*Activity*:
What is needed is the run of lines from the one with "energy 2.1 J/m^2" through the close of the data, set down exactly.

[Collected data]

Calculated properties

1. Ru3W (space group P-6m2, No. 187): r2SCAN shear modulus of elasticity 145 GPa, modulus of elasticity 379 GPa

DFT results

formula	symmetry	case	theory	remark	result
Nb9AlB17	C2/m	far pair	r2SCAN+D3(BJ)	doubtful: it includes the strain energy of another functional's geometry	binding energy E$_b$ of the defect pair (negative for attraction) -0.414 eV
N$_3$Sr$_2$V	C2/c, #15	Ta-on-vanadium substitution ($\mathrm{Ta_{V}}$), substituted fraction x = 1/4	DFT-PBEsol	-	substitution energy 0.2 eV
HgZnTe2	P63mc	Ga substituting for Zn, 1 in 8	DFT-PBEsol	-	substitution energy 0.8 eV
Lu$_4$S$_4$Te$_3$	C2/m, #12	-	DFT (LDA)	-	calculated energy band gap 1.3 eV
Cl$_2$O$_2$Os	-	I-on-Cl substitution ($\mathrm{I_{Cl}}$) in a sheet, substituted fraction x = 1/8	DFT-r2SCAN	doubtful: the cells may be in different spin or electronic states, so their differences needn't come from the stated change	average DOS within approximately ±0.4 eV of the Fermi level 0.545 states/eV per atom; M$_{tot}$ per cell 3.575 Bohr magnetons
ZrCu5	P6/mmm	Ta substituting for Zr, 1 in 6	OFR2	doubtful: it includes the strain energy of another functional's geometry	substitution energy 1.8 eV
wakefieldite (yttrium orthovanadate)	-	Ni-on-vanadium substitution ($\mathrm{Ni_{V}}$), substituted fraction x = 1/8	DFT-r2SCAN	-	M$_{tot}$ per cell 5 Bohr magnetons; maximum local spin moment 2.191 Bohr magnetons
S$_3$SnZr	Pnma, #62	(010) slab, 3.7 Å thin film	SG4	doubtful: it includes the strain energy of another functional's geometry	specific surface energy 0.3 J/m^2
Al$_2$NbTi	P4/mmm, #123	-	DFT-PBEsol	-	average DOS within approximately ±0.4 eV of the Fermi level 0.622 states/eV per atom
Si$_3$TiWZr$_3$	P$\bar{6}$c2, #188	Hf-on-Ti substitution ($\mathrm{Hf_{Ti}}$), substituted fraction x = 1/4	BLYP	-	average DOS within approximately ±0.4 eV of the Fermi level 0.621 states/eV per atom
AuBa$_6$Pd$_2$Rh	R3, #146	neutral N interstitial ($\mathrm{N_{i}}$), 30-atom simulation cell	v2-sregTM	-	average DOS within approximately ±0.4 eV of the Fermi level 0.598 states/eV per atom
Ta2RuNiSi2	R3m	(11-20) surface, 10.2 Å film	MACE-MPA-0 (machine-learned potential)	-	specific surface energy 2.1 J/m^2
MgScCu2	P4/mmm	Au substituting for Cu, 1 in 16	TASK	-	average DOS within approximately ±0.4 eV of the Fermi level 0.447 states/eV per atom
CaGaGeRh$_2$	I4mm, #107	neutral missing Ca atom ($\mathrm{v_{Ca}}$), 25-atom simulation cell	DFT-HSE06	-	average DOS within approximately ±0.4 eV of the Fermi level 0.346 states/eV per atom
Ag$_3$Au$_2$	Fdd2, #43	(100) slab, 9.7 Å thin film	DFT (LDA)	doubtful	average DOS within approximately ±0.2 eV of the Fermi level 0.261 states/eV per atom
CGaTi$_2$ MAX phase	-	Ge-on-C substitution ($\mathrm{Ge_{C}}$), substituted fraction x = 1/8	r2SCAN+D3(BJ)	-	substitution energy 4.2 eV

*Exercise solution*:
Ta2RuNiSi2	R3m	(11-20) surface, 10.2 Å film	MACE-MPA-0 (machine-learned potential)	-	specific surface energy 2.1 J/m^2
MgScCu2	P4/mmm	Au substituting for Cu, 1 in 16	TASK	-	average DOS within approximately ±0.4 eV of the Fermi level 0.447 states/eV per atom
CaGaGeRh$_2$	I4mm, #107	neutral missing Ca atom ($\mathrm{v_{Ca}}$), 25-atom simulation cell	DFT-HSE06	-	average DOS within approximately ±0.4 eV of the Fermi level 0.346 states/eV per atom
Ag$_3$Au$_2$	Fdd2, #43	(100) slab, 9.7 Å thin film	DFT (LDA)	doubtful	average DOS within approximately ±0.2 eV of the Fermi level 0.261 states/eV per atom
CGaTi$_2$ MAX phase	-	Ge-on-C substitution ($\mathrm{Ge_{C}}$), substituted fraction x = 1/8	r2SCAN+D3(BJ)	-	substitution energy 4.2 eV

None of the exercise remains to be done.